**Exercise**
In the records below, find every line that contains "revTPSS" and list it.

#####

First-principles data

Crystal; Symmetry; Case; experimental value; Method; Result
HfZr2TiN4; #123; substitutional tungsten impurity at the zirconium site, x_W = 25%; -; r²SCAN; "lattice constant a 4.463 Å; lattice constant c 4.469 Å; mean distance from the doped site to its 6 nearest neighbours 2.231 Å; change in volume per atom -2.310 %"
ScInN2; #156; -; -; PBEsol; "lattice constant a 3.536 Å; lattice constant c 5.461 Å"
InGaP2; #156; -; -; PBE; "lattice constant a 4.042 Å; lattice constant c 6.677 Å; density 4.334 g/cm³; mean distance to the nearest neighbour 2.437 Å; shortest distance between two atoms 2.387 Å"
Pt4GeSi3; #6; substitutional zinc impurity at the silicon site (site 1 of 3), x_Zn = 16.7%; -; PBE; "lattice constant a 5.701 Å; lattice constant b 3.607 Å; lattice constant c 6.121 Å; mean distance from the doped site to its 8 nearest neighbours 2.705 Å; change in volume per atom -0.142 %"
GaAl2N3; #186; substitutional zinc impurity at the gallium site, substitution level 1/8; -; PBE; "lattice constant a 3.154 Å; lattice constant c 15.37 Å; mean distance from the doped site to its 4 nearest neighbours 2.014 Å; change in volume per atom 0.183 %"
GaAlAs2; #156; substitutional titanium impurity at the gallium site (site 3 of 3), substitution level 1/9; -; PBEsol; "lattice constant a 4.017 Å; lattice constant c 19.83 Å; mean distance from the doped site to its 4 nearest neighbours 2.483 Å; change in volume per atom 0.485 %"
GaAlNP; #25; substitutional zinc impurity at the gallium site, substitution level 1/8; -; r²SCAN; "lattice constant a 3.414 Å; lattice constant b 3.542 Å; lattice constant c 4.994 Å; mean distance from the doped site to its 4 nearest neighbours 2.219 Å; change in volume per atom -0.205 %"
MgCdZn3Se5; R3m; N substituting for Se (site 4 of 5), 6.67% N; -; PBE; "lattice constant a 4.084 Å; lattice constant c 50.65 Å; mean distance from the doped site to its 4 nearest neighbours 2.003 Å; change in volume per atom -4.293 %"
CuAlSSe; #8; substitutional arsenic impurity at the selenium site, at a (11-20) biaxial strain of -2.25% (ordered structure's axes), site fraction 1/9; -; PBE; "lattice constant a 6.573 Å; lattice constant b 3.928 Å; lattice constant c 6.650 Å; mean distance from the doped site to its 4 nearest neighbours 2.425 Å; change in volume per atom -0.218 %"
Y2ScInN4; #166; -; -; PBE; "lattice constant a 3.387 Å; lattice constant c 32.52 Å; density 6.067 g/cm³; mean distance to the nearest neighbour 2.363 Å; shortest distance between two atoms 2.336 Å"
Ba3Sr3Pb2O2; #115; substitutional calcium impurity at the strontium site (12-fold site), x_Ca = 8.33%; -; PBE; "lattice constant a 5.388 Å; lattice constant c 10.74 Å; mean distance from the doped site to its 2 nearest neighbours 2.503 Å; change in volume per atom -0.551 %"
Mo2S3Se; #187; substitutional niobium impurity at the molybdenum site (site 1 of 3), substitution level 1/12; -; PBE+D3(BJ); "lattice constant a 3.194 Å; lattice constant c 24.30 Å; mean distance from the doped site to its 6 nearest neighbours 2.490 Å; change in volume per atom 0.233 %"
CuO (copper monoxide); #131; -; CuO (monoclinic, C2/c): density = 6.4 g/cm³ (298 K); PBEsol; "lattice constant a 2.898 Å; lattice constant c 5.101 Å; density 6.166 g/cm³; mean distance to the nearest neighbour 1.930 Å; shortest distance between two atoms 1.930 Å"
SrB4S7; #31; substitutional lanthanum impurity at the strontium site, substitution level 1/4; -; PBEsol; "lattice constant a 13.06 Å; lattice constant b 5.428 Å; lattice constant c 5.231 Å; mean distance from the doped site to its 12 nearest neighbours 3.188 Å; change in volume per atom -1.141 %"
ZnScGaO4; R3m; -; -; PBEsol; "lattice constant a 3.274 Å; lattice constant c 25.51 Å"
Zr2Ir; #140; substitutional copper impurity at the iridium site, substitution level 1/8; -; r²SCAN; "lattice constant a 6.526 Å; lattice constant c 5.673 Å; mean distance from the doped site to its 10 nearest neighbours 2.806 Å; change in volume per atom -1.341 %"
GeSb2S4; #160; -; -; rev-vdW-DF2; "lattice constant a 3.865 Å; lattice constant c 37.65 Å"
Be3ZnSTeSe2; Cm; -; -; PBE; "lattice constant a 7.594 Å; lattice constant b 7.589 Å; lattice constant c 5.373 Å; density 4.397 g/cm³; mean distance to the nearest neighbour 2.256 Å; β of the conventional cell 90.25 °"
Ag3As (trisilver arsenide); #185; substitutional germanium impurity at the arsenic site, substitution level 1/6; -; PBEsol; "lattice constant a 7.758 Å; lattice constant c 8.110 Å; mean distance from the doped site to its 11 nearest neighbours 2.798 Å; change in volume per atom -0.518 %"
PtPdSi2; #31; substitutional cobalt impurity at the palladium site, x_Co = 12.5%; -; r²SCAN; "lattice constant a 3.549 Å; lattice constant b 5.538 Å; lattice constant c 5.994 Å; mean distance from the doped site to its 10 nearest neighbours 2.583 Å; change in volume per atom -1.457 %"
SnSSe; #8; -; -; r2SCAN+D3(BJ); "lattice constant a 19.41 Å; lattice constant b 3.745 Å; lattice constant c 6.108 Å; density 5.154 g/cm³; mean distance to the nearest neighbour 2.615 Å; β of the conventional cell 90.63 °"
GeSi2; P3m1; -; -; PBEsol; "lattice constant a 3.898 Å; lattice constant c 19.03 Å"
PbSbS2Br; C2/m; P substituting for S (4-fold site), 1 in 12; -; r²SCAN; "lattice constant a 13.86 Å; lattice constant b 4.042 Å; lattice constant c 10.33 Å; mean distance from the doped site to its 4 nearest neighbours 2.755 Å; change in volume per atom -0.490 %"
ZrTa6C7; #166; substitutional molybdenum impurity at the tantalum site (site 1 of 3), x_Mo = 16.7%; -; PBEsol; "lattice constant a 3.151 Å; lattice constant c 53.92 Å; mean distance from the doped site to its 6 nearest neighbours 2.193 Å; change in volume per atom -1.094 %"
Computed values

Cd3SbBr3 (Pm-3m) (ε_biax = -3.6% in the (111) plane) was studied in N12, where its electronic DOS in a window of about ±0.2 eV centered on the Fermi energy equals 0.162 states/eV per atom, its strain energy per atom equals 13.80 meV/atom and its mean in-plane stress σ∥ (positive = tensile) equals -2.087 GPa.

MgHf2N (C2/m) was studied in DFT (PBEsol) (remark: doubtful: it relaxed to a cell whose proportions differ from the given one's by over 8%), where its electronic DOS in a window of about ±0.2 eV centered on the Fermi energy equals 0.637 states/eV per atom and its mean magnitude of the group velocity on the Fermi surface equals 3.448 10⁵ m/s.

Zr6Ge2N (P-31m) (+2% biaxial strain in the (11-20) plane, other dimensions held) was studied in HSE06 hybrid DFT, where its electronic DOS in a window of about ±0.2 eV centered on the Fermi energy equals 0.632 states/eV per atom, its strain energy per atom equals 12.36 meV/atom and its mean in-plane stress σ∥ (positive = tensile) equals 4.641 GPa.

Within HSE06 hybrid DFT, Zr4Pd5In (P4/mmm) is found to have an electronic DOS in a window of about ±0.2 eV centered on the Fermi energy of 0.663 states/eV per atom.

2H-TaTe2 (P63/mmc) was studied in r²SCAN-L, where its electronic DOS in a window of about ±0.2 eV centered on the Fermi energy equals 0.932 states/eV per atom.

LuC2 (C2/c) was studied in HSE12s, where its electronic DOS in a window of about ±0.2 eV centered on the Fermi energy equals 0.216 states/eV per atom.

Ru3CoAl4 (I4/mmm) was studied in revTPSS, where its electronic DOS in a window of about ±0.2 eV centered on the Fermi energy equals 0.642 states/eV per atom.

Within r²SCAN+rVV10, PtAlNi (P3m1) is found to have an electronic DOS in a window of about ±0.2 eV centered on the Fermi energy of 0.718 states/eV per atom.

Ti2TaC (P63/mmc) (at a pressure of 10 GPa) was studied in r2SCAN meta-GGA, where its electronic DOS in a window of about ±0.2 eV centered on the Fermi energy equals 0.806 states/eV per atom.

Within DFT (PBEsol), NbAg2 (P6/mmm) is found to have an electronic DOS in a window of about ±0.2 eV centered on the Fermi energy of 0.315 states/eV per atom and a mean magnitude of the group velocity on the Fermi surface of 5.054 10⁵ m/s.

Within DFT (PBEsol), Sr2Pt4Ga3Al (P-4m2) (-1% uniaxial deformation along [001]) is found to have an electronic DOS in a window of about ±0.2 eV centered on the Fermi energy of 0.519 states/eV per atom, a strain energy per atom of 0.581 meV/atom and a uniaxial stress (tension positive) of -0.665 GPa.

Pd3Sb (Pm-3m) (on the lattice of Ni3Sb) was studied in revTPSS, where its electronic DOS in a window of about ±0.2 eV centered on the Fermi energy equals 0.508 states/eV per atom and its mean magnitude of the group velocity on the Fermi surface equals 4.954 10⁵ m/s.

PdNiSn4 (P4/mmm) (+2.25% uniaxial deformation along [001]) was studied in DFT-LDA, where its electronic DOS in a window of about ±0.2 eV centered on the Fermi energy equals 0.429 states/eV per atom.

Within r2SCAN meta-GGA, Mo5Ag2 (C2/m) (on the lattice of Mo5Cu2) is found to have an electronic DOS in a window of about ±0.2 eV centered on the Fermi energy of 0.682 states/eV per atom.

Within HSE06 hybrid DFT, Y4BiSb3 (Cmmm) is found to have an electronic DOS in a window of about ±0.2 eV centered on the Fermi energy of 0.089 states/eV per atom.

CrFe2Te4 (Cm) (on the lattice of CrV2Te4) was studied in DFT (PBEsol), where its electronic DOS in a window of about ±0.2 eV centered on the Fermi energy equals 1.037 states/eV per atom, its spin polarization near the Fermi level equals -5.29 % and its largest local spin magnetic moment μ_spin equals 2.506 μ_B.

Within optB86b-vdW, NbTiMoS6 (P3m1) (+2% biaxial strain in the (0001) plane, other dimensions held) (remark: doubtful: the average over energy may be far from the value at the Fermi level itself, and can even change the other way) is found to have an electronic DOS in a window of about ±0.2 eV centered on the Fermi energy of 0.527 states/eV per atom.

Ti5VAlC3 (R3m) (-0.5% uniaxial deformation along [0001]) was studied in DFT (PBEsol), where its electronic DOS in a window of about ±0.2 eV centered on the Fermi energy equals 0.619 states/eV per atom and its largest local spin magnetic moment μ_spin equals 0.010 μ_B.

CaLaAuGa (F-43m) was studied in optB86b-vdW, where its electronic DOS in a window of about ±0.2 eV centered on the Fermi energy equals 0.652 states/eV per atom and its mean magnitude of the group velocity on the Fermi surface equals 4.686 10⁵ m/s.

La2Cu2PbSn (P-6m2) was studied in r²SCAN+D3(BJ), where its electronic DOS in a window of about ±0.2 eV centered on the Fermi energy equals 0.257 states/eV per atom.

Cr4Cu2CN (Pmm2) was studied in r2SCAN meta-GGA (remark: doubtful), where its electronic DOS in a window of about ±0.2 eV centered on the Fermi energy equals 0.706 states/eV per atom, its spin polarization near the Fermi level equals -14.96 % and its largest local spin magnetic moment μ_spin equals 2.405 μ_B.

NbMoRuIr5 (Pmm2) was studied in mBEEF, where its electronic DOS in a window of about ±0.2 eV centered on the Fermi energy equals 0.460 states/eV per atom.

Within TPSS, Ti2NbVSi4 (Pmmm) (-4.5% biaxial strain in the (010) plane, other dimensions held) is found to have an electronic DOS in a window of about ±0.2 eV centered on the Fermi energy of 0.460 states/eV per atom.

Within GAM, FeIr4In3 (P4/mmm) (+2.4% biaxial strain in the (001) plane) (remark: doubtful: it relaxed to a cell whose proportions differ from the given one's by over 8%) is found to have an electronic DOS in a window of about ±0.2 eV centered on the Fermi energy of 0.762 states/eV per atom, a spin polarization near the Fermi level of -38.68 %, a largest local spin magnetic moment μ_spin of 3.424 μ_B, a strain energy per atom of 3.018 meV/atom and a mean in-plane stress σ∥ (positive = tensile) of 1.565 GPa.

#####

**Problem solution**
Ru3CoAl4 (I4/mmm) was studied in revTPSS, where its electronic DOS in a window of about ±0.2 eV centered on the Fermi energy equals 0.642 states/eV per atom.
Pd3Sb (Pm-3m) (on the lattice of Ni3Sb) was studied in revTPSS, where its electronic DOS in a window of about ±0.2 eV centered on the Fermi energy equals 0.508 states/eV per atom and its mean magnitude of the group velocity on the Fermi surface equals 4.954 10⁵ m/s.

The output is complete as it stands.